• [Task to carry out]
Your output should be the line with "21. Ba3SrAl4 (P4/mmm): ML-r2SCAN" and all following lines of the data below, through the end, repeated exactly.

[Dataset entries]
+ + +

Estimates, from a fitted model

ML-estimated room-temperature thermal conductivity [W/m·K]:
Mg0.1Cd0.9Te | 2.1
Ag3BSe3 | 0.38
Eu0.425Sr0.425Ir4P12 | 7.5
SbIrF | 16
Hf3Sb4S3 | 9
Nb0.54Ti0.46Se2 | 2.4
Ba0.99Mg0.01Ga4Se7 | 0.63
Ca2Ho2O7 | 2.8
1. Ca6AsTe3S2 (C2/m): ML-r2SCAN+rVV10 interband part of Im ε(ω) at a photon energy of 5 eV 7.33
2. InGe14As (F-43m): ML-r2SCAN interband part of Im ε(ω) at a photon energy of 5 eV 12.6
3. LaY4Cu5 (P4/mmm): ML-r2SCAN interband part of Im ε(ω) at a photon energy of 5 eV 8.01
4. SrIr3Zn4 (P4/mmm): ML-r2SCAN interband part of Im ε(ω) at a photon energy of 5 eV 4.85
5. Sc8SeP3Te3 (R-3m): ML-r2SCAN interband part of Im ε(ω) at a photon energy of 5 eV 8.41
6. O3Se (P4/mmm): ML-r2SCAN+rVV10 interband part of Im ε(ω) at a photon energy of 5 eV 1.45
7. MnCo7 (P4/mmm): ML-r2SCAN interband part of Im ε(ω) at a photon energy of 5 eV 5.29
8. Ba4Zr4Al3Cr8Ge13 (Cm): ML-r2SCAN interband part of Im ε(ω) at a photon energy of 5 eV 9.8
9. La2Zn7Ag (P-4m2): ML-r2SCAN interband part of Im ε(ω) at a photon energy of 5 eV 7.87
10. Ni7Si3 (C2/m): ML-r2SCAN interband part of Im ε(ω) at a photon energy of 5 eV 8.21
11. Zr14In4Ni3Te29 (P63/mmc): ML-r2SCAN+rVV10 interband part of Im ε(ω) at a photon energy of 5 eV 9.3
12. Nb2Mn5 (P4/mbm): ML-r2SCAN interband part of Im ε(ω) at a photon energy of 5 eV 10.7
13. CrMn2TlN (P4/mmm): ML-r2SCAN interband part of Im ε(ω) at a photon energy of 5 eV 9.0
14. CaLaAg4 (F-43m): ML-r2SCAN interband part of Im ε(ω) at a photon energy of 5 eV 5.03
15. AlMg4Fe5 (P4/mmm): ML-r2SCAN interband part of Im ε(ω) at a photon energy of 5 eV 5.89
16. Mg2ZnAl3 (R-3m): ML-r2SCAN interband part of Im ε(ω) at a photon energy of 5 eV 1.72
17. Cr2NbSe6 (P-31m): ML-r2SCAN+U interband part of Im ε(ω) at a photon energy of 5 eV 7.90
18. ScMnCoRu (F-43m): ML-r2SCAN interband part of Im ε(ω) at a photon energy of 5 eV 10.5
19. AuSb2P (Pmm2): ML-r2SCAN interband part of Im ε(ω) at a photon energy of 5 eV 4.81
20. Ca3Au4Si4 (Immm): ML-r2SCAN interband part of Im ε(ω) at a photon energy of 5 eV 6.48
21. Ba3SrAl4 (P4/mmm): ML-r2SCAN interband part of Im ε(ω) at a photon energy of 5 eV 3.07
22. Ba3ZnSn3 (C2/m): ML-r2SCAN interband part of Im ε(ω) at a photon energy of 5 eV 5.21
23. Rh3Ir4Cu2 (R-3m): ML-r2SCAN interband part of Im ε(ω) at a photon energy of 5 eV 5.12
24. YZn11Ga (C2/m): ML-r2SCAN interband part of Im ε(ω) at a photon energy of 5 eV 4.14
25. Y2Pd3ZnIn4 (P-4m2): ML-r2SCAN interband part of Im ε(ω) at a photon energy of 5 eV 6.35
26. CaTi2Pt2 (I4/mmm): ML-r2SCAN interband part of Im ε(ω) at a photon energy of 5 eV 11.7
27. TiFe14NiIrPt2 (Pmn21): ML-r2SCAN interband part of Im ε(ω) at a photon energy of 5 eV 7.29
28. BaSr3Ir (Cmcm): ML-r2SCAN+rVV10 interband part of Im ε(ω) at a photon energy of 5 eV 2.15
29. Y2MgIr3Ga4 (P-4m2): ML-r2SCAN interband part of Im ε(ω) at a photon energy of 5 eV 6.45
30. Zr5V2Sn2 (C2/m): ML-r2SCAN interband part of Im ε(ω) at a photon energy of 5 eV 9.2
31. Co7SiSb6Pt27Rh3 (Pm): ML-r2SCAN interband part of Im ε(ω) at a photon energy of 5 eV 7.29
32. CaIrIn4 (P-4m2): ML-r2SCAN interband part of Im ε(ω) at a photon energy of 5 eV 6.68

+ + +

• [Task answer]
21. Ba3SrAl4 (P4/mmm): ML-r2SCAN interband part of Im ε(ω) at a photon energy of 5 eV 3.07
22. Ba3ZnSn3 (C2/m): ML-r2SCAN interband part of Im ε(ω) at a photon energy of 5 eV 5.21
23. Rh3Ir4Cu2 (R-3m): ML-r2SCAN interband part of Im ε(ω) at a photon energy of 5 eV 5.12
24. YZn11Ga (C2/m): ML-r2SCAN interband part of Im ε(ω) at a photon energy of 5 eV 4.14
25. Y2Pd3ZnIn4 (P-4m2): ML-r2SCAN interband part of Im ε(ω) at a photon energy of 5 eV 6.35
26. CaTi2Pt2 (I4/mmm): ML-r2SCAN interband part of Im ε(ω) at a photon energy of 5 eV 11.7
27. TiFe14NiIrPt2 (Pmn21): ML-r2SCAN interband part of Im ε(ω) at a photon energy of 5 eV 7.29
28. BaSr3Ir (Cmcm): ML-r2SCAN+rVV10 interband part of Im ε(ω) at a photon energy of 5 eV 2.15
29. Y2MgIr3Ga4 (P-4m2): ML-r2SCAN interband part of Im ε(ω) at a photon energy of 5 eV 6.45
30. Zr5V2Sn2 (C2/m): ML-r2SCAN interband part of Im ε(ω) at a photon energy of 5 eV 9.2
31. Co7SiSb6Pt27Rh3 (Pm): ML-r2SCAN interband part of Im ε(ω) at a photon energy of 5 eV 7.29
32. CaIrIn4 (P-4m2): ML-r2SCAN interband part of Im ε(ω) at a photon energy of 5 eV 6.68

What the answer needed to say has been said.